About this task:
The data must be transcribed exactly, with no line missing.

= Beginning of Section =

Estimates from a network trained on simulations for possibly hypothetical materials (not simulated directly).

Fd-3m MgSc2S4(100) on P4/n SrBr2(001) by ML-r2SCAN+rVV10 (remark: this method failed a lab check) → work of separation 0.72 J/m²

Estimates from a network trained on simulations for real and hypothetical materials.

When R-3 CaSnO3(01-12) on P-3m1 BaMg2Bi2(0001) is calculated with ML-r2SCAN+rVV10 with HSE06 band edges, the VBO (CaSnO3 − BaMg2Bi2) is -4.2 eV.
We ran ML-r2SCAN on the (10-11) surface of BaMgAs2 [P-62m] and found that its surface energy is 0.6 J/m2.
We ran ML-r2SCAN with hybrid band edges on amorphous Nd0.7Lu0.3O1.09N0.27 on 4H-SiC (remark: a learned potential made the glass; this method failed a lab check; 4f levels left out) and found that its CBO (Nd0.7Lu0.3O1.09N0.27 − 4H-SiC) is -0.3 eV.
We ran ML-HSE06 with spin-orbit coupling where it matters, averaged at 300 K, over all directions on monoclinic B3AlN4 [Pm] and found that its average hole effective mass (HSE06) is 1.1 m_e.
Q: What does ML-r²SCAN give for Ga2Ti6C (space group P4/mmm)?
A: The highest plasma frequency is 2.58 eV.

Task: estimate the ML-r²SCAN result for In5Zn3Ca2 (space group Ibam).
Answer: highest plasma frequency 5.26 eV

Q: What does ML-r²SCAN give for Ru3Ir5Ni2La2 (space group R-3m)?
A: The highest plasma frequency is 3.60 eV.

Q: What does ML-r²SCAN give for Sn2Y2La2O (space group I4/mmm)?
A: The highest plasma frequency is 2.32 eV.

Task: estimate the ML-r²SCAN result for In25La5Si3Te2 (space group P4/mmm).
Answer: highest plasma frequency 4.13 eV

Q: What does ML-r²SCAN give for Zn8Sc (space group I4/mmm)?
A: The highest plasma frequency is 6.35 eV.

Task: estimate the ML-r²SCAN result for Au2Ni5In4Zn8Y2 (space group R3m).
Answer: highest plasma frequency 4.99 eV

Task: estimate the ML-r²SCAN result for AgPt2Zr (space group I4/mmm).
Answer: highest plasma frequency 6.01 eV

Q: What does ML-r²SCAN give for Nd5NSe4 (space group R-3m)?
A: The highest plasma frequency is 4.17 eV.

Q: What does ML-r²SCAN give for Rh6FeMn (space group P4/mmm)?
A: The highest plasma frequency is 5.25 eV.

Task: estimate the ML-r²SCAN result for Rh14NbTi (space group Pcca).
Answer: highest plasma frequency 4.87 eV

Task: estimate the ML-r²SCAN result for Sc2V2Ge3 (space group Cmcm).
Answer: highest plasma frequency 2.10 eV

= End of Section =

Exercise answer:
Estimates from a network trained on simulations for possibly hypothetical materials (not simulated directly).

Fd-3m MgSc2S4(100) on P4/n SrBr2(001) by ML-r2SCAN+rVV10 (remark: this method failed a lab check) → work of separation 0.72 J/m²

Estimates from a network trained on simulations for real and hypothetical materials.

When R-3 CaSnO3(01-12) on P-3m1 BaMg2Bi2(0001) is calculated with ML-r2SCAN+rVV10 with HSE06 band edges, the VBO (CaSnO3 − BaMg2Bi2) is -4.2 eV.
We ran ML-r2SCAN on the (10-11) surface of BaMgAs2 [P-62m] and found that its surface energy is 0.6 J/m2.
We ran ML-r2SCAN with hybrid band edges on amorphous Nd0.7Lu0.3O1.09N0.27 on 4H-SiC (remark: a learned potential made the glass; this method failed a lab check; 4f levels left out) and found that its CBO (Nd0.7Lu0.3O1.09N0.27 − 4H-SiC) is -0.3 eV.
We ran ML-HSE06 with spin-orbit coupling where it matters, averaged at 300 K, over all directions on monoclinic B3AlN4 [Pm] and found that its average hole effective mass (HSE06) is 1.1 m_e.
Q: What does ML-r²SCAN give for Ga2Ti6C (space group P4/mmm)?
A: The highest plasma frequency is 2.58 eV.

Task: estimate the ML-r²SCAN result for In5Zn3Ca2 (space group Ibam).
Answer: highest plasma frequency 5.26 eV

Q: What does ML-r²SCAN give for Ru3Ir5Ni2La2 (space group R-3m)?
A: The highest plasma frequency is 3.60 eV.

Q: What does ML-r²SCAN give for Sn2Y2La2O (space group I4/mmm)?
A: The highest plasma frequency is 2.32 eV.

Task: estimate the ML-r²SCAN result for In25La5Si3Te2 (space group P4/mmm).
Answer: highest plasma frequency 4.13 eV

Q: What does ML-r²SCAN give for Zn8Sc (space group I4/mmm)?
A: The highest plasma frequency is 6.35 eV.

Task: estimate the ML-r²SCAN result for Au2Ni5In4Zn8Y2 (space group R3m).
Answer: highest plasma frequency 4.99 eV

Task: estimate the ML-r²SCAN result for AgPt2Zr (space group I4/mmm).
Answer: highest plasma frequency 6.01 eV

Q: What does ML-r²SCAN give for Nd5NSe4 (space group R-3m)?
A: The highest plasma frequency is 4.17 eV.

Q: What does ML-r²SCAN give for Rh6FeMn (space group P4/mmm)?
A: The highest plasma frequency is 5.25 eV.

Task: estimate the ML-r²SCAN result for Rh14NbTi (space group Pcca).
Answer: highest plasma frequency 4.87 eV

Task: estimate the ML-r²SCAN result for Sc2V2Ge3 (space group Cmcm).
Answer: highest plasma frequency 2.10 eV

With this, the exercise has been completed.